**Work required**
Write the entries out exactly, with the final line being the one containing "AlMoTaTi & P4mm".

Collected data entries:
╭──

Simulation summary

formula & symmetry & case & method & remark & result & lab value \\
\hline
Zn$_2$Ag$_3$F$_8$ & C2/m & (010) surface plane, 9.6 Å thick & PET-MAD-S 1.6 (machine-learned potential) & - & γ$_{surf}$ 0.43 J/m2 & - \\
AlMoTaTi & P4mm & (110) surface plane, 4.6 Å thick & HSE & doubtful: it includes the strain energy of another functional's geometry & γ$_{surf}$ 2.36 J/m2 & - \\
ZnTeO$_3$ & Pnma & - & GGA-PBEsol & - & Hill-averaged shear modulus G$_H$ 48.71 GPa; E$_{Hill}$ 126.5 GPa; Poisson's ratio ν$_H$ in the Hill approximation 0.298; polycrystalline longitudinal sound velocity 5.014 km/s; aggregate shear-wave velocity V$_S$ 2.690 km/s; Θ$_D$ (elastic) 391.8 K & - \\
CoRh3As4S4 & R3 & - & r²SCAN & - & atomic volume 15.8 Å³/atom & - \\
Ti4Pd2Si3Ge & Amm2 & - & r²SCAN & - & aggregate shear-wave velocity V$_S$ 3.939 km/s; Θ$_D$ (elastic) 528.5 K & - \\
DyNiIn$_{2}$ & Cmcm & - & MS-PBEl & - & net magnetization 1.19 Bohr magnetons per atom & - \\
La3NiInSbS6 & P1 & far pair & HSE & - & theoretical HOMO-LUMO energy gap ΔE$_{HL}$ 0.895 eV & - \\
NiMn$_2$Cr & Fm$\bar{3}$m & niobium atom occupying a chromium lattice site, on 1 of 8 sublattice sites & GGA-PBEsol & doubtful & electronic DOS in a window of about ±0.4 eV centered on the Fermi energy 1.049 states/eV per atom; DOS spin polarization near E$_F$ -38.24 %; M$_{tot}$ per cell 33.74 Bohr magnetons; largest local spin magnetic moment μ$_{spin}$ 2.462 Bohr magnetons & - \\
Pt$_3$PdTi$_4$ & Fmm2 & - & mBEEF & doubtful: it includes the strain energy of another functional's geometry & mixing enthalpy with respect to Pmma TiPt and Pmma TiPd -7.270 meV per atom & - \\
AlPt$_3$Fe$_2$ & Cmmm & (010) surface plane, 11.7 Å thick & HISS & - & theoretical band-gap energy 0.00 eV & - \\
SnZnCs$_2$Te$_4$ & I$\bar{4}$2m & - & r²SCAN & - & a-axis length 9.226 angstrom; unit-cell edge length c 7.364 angstrom & - \\
ZnO & Pnma & (001) surface plane, 7.8 Å thick & GGA-PBEsol & - & ionization energy 5.35 eV & ZnO (P63mc): ionisation energy 7.3 eV (n-type, photoelectric emission) \\
MnAu6Ag2 & C2/m & - & HSE & - & formation enthalpy -0.16 eV per atom & - \\
RhTi & Cmcm & (010) surface plane, 9.3 Å thick & mBEEF & - & electronic DOS in a window of about ±0.2 eV centered on the Fermi energy 0.670 states/eV per atom & - \\
HgCdBeTe$_3$ & Cm & (010) surface plane, 8.7 Å thick & GGA-PBEsol & - & electron affinity (EA) 3.75 eV & - \\
As$_2$O$_3$ & - & isolated sheet & WC & - & electron affinity (EA) 2.11 eV & - \\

╰──

**Answer below**
Simulation summary

formula & symmetry & case & method & remark & result & lab value \\
\hline
Zn$_2$Ag$_3$F$_8$ & C2/m & (010) surface plane, 9.6 Å thick & PET-MAD-S 1.6 (machine-learned potential) & - & γ$_{surf}$ 0.43 J/m2 & - \\
AlMoTaTi & P4mm & (110) surface plane, 4.6 Å thick & HSE & doubtful: it includes the strain energy of another functional's geometry & γ$_{surf}$ 2.36 J/m2 & - \\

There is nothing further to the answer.